**TASK STATEMENT:** Please repeat, from the entries that follow, the lines from the one containing "A (101) slab (12" through the one containing "Al 5.373 2.529 9.985" exactly, adding nothing.

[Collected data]
****
Relaxed surfaces of ZrMo2Al4 (I4/mmm)

Miller indices refer to the conventional cell with roughly a = 6.6 Å, c = 5.3 Å. A slab's termination, or an adsorbate's site, needn't be the most stable one. Unless it was free, the lattice is the bulk crystal's, which may come from another functional.

A (101) slab (12 Al, 6 Mo and 3 Zr atoms), relaxed in r2SCAN:
21
Lattice="5.3589 0 0 1.2962 5.1997 0 0 0 25.7424" pbc="T T F"
Al 2.749 0.486 7.485
Al 1.136 2.55 7.485
Mo 3.853 3.011 7.789
Zr 6.611 5.165 8.689
Mo 2.716 2.122 9.758
Al 5.373 2.529 9.985
Al 3.754 4.602 9.985
Al 4.058 0.628 11.61
Al 1.591 3.785 11.61
Mo 1.377 1.076 11.87
Zr 4.063 3.174 12.871
Mo 0.094 0.073 13.873
Al 2.771 0.521 14.132
Al 1.176 2.563 14.132
Al 4.372 1.746 15.758
Al 2.752 3.819 15.758
Mo 5.41 4.227 15.985
Zr 1.515 1.183 17.054
Mo 4.272 3.338 17.954
Al 4.08 0.663 18.258
Al 1.63 3.799 18.258

A (101) slab with Cl added as an adsorbate (24 Al, 1 Cl, 12 Mo and 6 Zr atoms), relaxed in r2SCAN with the first 22 atoms held:
43
Lattice="-4.0627 5.1997 0 -6.655 -5.1997 0 0 0 25.7424" pbc="T T F"
Al -5.519 -2.65 6.235
Al -7.969 0.486 6.235
Al -2.61 0.486 6.235
Al -4.223 2.55 6.235
Mo -8.161 -2.189 6.539
Mo -2.802 -2.189 6.539
Zr -5.403 -0.035 7.439
Zr -0.044 -0.035 7.439
Mo -3.939 -3.078 8.508
Mo -2.643 2.122 8.508
Al -6.641 -2.671 8.735
Al -8.26 -0.598 8.735
Al -2.901 -0.598 8.735
Al -5.344 2.529 8.735
Al -5.064 -1.414 10.36
Al -6.66 0.628 10.36
Al -1.301 0.628 10.36
Al -3.768 3.785 10.36
Mo -5.279 -4.124 10.62
Mo -3.982 1.076 10.62
Zr -7.951 -2.025 11.621
Zr -2.592 -2.025 11.621
Mo -6.568 -5.131 12.639
Mo -5.248 0.087 12.632
Al -5.474 -2.632 12.868
Al -7.941 0.525 12.868
Al -2.578 0.52 12.892
Al -4.181 2.572 12.892
Al -7.626 -3.426 14.468
Al -9.231 -1.371 14.468
Al -3.891 -1.383 14.499
Al -6.346 1.759 14.499
Mo -6.584 -0.957 14.713
Mo -1.226 -0.958 14.806
Zr -3.829 1.194 15.723
Zr -5.129 -4.007 15.789
Mo -7.738 -1.859 16.691
Mo -2.472 -1.931 16.747
Al -5.044 -1.405 17
Al -6.646 0.645 17.001
Al -1.276 0.72 16.965
Al -3.672 3.787 16.965
Cl -5.345 4.19 18.814

A (101) slab with Cl added as an adsorbate (24 Al, 1 Cl, 12 Mo and 6 Zr atoms), relaxed in r2SCAN with the first 22 atoms held:
43
Lattice="-4.0627 5.1997 0 -6.655 -5.1997 0 0 0 25.7424" pbc="T T F"
Al -5.519 -2.65 6.235
Al -7.969 0.486 6.235
Al -2.61 0.486 6.235
Al -4.223 2.55 6.235
Mo -8.161 -2.189 6.539
Mo -2.802 -2.189 6.539
Zr -5.403 -0.035 7.439
Zr -0.044 -0.035 7.439
Mo -3.939 -3.078 8.508
Mo -2.643 2.122 8.508
Al -6.641 -2.671 8.735
Al -8.26 -0.598 8.735
Al -2.901 -0.598 8.735
Al -5.344 2.529 8.735
Al -5.064 -1.414 10.36
Al -6.66 0.628 10.36
Al -1.301 0.628 10.36
Al -3.768 3.785 10.36
Mo -5.279 -4.124 10.62
Mo -3.982 1.076 10.62
Zr -7.951 -2.025 11.621
Zr -2.592 -2.025 11.621
Mo -10.617 0.076 12.622
Mo -5.272 0.068 12.633
Al -5.486 -2.631 12.886
Al -7.948 0.519 12.897
Al -2.584 0.527 12.867
Al -4.168 2.564 12.868
Al -7.626 -3.446 14.483
Al -9.253 -1.376 14.511
Al -3.905 -1.389 14.48
Al -6.32 1.766 14.467
Mo -1.242 -0.969 14.693
Mo -6.616 -0.965 14.801
Zr -3.781 1.143 15.786
Zr -9.186 1.185 15.829
Mo -7.818 -1.908 16.746
Mo -2.396 -1.806 16.679
Al -6.458 0.769 16.939
Al -3.816 3.715 16.947
Al -4.988 -1.416 16.971
Al -1.239 0.657 16.998
Cl -8.084 0.005 18.41
O 8.353 7.498 0.309
O 11.285 8.711 0.346
O 0.8 7.685 0.419
In 2.777 7.915 0.466
O 2.99 9.97 0.593
Zn 4.767 10.78 0.871
In 7.959 11.621 0.902
O 0.819 4.006 0.989
O 0.208 11.011 1.045
Zn 11.2 10.523 1.141
Ga 5.835 0.76 1.166
Zn 7.97 3.377 1.179
Ga 6.775 8.63 1.165
In 5.162 5.72 1.378
Zn 0.678 0.465 1.485
Ga 10.285 1.076 1.465
In 11.675 4.196 1.472
Zn 2.422 3.105 1.633
O 11.054 6.088 1.569
O 9.893 2.908 1.726
Zn 12.276 7.519 1.745
O 4.357 1.707 1.869
Zn 9.276 6.709 1.932
O 8.133 9.789 1.888
O 6.679 4.566 2.123
O 3.54 6.921 2.093
O 6.163 12.033 2.072
O 2.235 12.235 2.137
O 6.989 1.924 2.163
O 11.801 0.548 2.304
O 5.381 9.452 2.284
O 9.066 12.838 2.339
O 3.785 4.309 2.639
O 7.223 7.419 2.674
In 1.281 10.546 2.812
O 1.562 1.866 2.939
O 10.562 10.564 3.028
In 5.493 3.032 3.152
O 0.247 8.592 3.199
In 3.243 0.674 3.354
O 6.082 6.815 3.355
O 9.983 7.883 3.422
Ga 9.087 9.466 3.382
O 9.009 5.142 3.479
Ga 3.013 5.725 3.452
Zn 4.497 8.272 3.538
Zn 7.943 0.892 3.636
O 11.842 3.818 3.591
O 1.242 6.076 3.674
O 2.681 9.35 3.812
In 6.139 10.839 3.755
Zn 10.962 12.367 3.832
Zn 9.94 3.18 3.883
Ga 7.244 5.417 3.981
Zn 11.701 9.442 4.195
Ga 1.611 7.884 4.333
In 0.081 1.929 4.414
O 12.802 11.214 4.38
O 4.293 12.036 4.432
Ga 0.07 4.96 4.572
O 10.972 1.356 4.702
O 4.367 1.997 4.657
O 8.406 2.411 4.739
O 3.47 6.956 4.778
O 7.943 9.853 4.772
O 6.234 4.157 4.88
In 9.971 6.401 4.884
O 6.962 12.554 4.943
O 5.299 9.43 5.108
Zn 3.588 10.408 5.228
O 0.993 3.608 5.384
O 11.939 6.187 5.449
O 7.887 6.612 5.511
In 5.219 0.463 5.85
O 0.878 0.666 5.916
Zn 4.677 3.587 5.926
O 10.959 8.939 5.868
O 9.988 11.88 5.919
Ga 0.576 11.753 6.021
O 1.263 8.114 6.12
In 6.901 8.469 6.113
Zn 8.117 11.449 6.052
O 2.182 10.973 6.401
Zn 10.416 0.972 6.517
O 9.772 4.975 6.539
In 7.644 2.836 6.565
O 3.416 4.767 6.599
Zn 12.319 7.756 6.67
Ga 10.733 10.479 6.831
In 3.834 6.819 6.905
O 5.645 2.246 7.025
Ga 1.862 3.858 7.009
Ga 8.251 5.745 7.229
O 5.845 7.044 7.231
Ga 1.993 9.384 7.242
O 8.641 1.192 7.417
O 12.386 11.021 7.417
O 3.825 9.063 7.477
O 7.121 10.304 7.465
Zn 11.467 5.234 7.561
O 11.751 1.79 7.679
O 4.617 12.628 7.686
O 0.608 4.895 7.821
Zn 0.786 1.16 7.872
O 2.421 2.319 7.863
O 7.471 4.285 8.08
O 11.573 7.078 8.235
O 8.348 7.296 8.174
In 5.124 10.683 8.221
O 9.779 10.031 8.311
In 4.31 1.842 8.626
O 2.853 6.814 8.734
O 1.254 9.186 8.851
Zn 6.605 7.183 9.03
Ga 8.57 1.105 9.225
Ga 11.413 2.662 9.221
In 10.042 8.043 9.16
Ga 8.251 10.651 9.178
O 1.04 12.572 9.262
O 11.214 4.475 9.372
In 1.194 5.909 9.502
In 12.681 10.545 9.573
Zn 2.773 12.03 9.748
In 3.135 8.61 9.81
O 6.508 11.231 9.842
O 6.925 1.673 9.866
O 4.742 3.455 9.948
O 3.853 10.531 9.877
O 9.809 2.18 9.988
O 8.971 12.283 9.952
In 6.809 3.804 10.142
O 5.388 8.179 10.149
O 0.04 2.149 10.193
O 4.066 0.665 10.347
O 8.31 9.208 10.407
O 11.315 9.099 10.53
O 6.633 5.878 10.573
O 1.92 4.429 10.777
O 11.818 12.054 10.812
Ga 11.207 5.502 10.897
O 12.704 6.592 10.92
O 9.794 6.675 10.925
In 6.053 0.044 10.989
Ga 0.316 0.449 10.956
Zn 6.372 9.571 11.011
Ga 3.587 3.92 11.308
O 0.951 9.706 11.319
Ga 5.081 6.745 11.427
O 3.266 7.326 11.439
Ga 10.136 12.361 11.426
O 1.977 12.351 11.725
Zn 9.764 2.838 11.816
Ga 12.623 8.306 11.815
In 0.604 3.258 11.923
Zn 8.186 6.001 11.855
In 9.588 8.833 12.042
Ga 3.269 0.771 12.105
O 8.107 3.954 12.057
O 11.344 4.067 12.122
O 4.607 5.066 12.306
O 2.954 2.534 12.436
O 10.089 1.003 12.494
O 0.358 1.29 12.63
Ga 1.551 10.791 12.65
O 9.7 11.012 12.645
O 7.176 0.437 12.666
O 6.484 10.154 12.779
O 4.657 12.652 12.764

A periodic cell (Ga24In24O97Zn24, charge -1, net moment 1 μB), relaxed in r2SCAN:
169
Lattice="12.855 0 0 0 12.855 0 0 0 12.855" pbc="T T T"
O 5.601 7.434 0.267
O 8.369 7.526 0.258
O 0.741 7.646 0.437
O 11.294 8.825 0.379

O -11.347 -6.012 -7.358
O -11.369 -8.231 -7.208
Ag -16.233 -7.198 -7.243
C -10.759 -7.117 -6.969
Ag -5.489 -3.936 -6.92
Ag -5.519 -0.51 -6.859
Ag -10.166 -4.325 -6.788
O -17.015 -8.971 -6.677
Ag -10.607 -0.744 -6.703
O -9.63 -7.039 -6.401
O -9.347 -2.443 -6.166
O -4.538 -2.277 -5.953
O -14.316 -7.378 -5.946
C -8.174 -2.524 -5.573
Ag -13.528 -5.545 -5.367
O -7.695 -3.678 -5.371
C -13.153 -2.391 -5.268
Ag -13.451 -9.122 -5.241
O -12.598 -3.545 -5.154
O -7.566 -1.441 -5.221
Ag -8.63 -8.753 -5.096
O -12.591 -1.343 -4.831
O -11.466 -6.089 -4.194
O -11.529 -8.304 -3.986
Ag -5.835 -4.121 -4.016
C -10.884 -7.188 -3.876
O -6.77 -6.203 -3.908
Ag -10.551 -4.165 -3.767
Ag -10.631 -0.741 -3.733
Ag -5.696 -0.616 -3.659
O -6.74 -8.41 -3.637
C -6.169 -7.258 -3.544
O -9.668 -7.195 -3.451
O -9.443 -2.462 -2.984
O -14.773 -7.21 -2.885
O -4.681 -2.405 -2.875
C -8.251 -2.424 -2.455
Ag -3.962 -5.405 -2.437
C -3.492 -2.413 -2.357
Ag -8.637 -5.557 -2.277
Ag -13.713 -8.991 -2.162
O -7.622 -3.512 -2.21
O -7.711 -1.289 -2.183
O -2.903 -3.541 -2.14
O -2.889 -1.323 -2.052
Ag -8.736 -8.904 -2.02
O -11.689 -6.216 -1.363
C -11.123 -7.282 -0.951
O -11.824 -8.376 -0.893
O -6.805 -6.033 -0.833
O -6.831 -8.254 -0.701
Ag -10.709 -4.298 -0.707
O -9.871 -7.306 -0.631
C -6.218 -7.137 -0.532
Ag -1.073 -0.639 -0.536
Ag -5.89 -4.076 -0.417
Ag -5.912 -0.52 -0.361
O -5.01 -7.113 -0.066
O -9.768 -2.46 0.07

One C vacancy (Ag24C11O36, charge -3, atomic moments summing to 0.9 μB), loosely relaxed in r2SCAN:
71
Lattice="-9.8024 0 0.1287 -4.4254 0 -9.4701 -4.9012 -9.6443 0.0644" pbc="T T T"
****
**TASK RESULT:**
A (101) slab (12 Al, 6 Mo and 3 Zr atoms), relaxed in r2SCAN:
21
Lattice="5.3589 0 0 1.2962 5.1997 0 0 0 25.7424" pbc="T T F"
Al 2.749 0.486 7.485
Al 1.136 2.55 7.485
Mo 3.853 3.011 7.789
Zr 6.611 5.165 8.689
Mo 2.716 2.122 9.758
Al 5.373 2.529 9.985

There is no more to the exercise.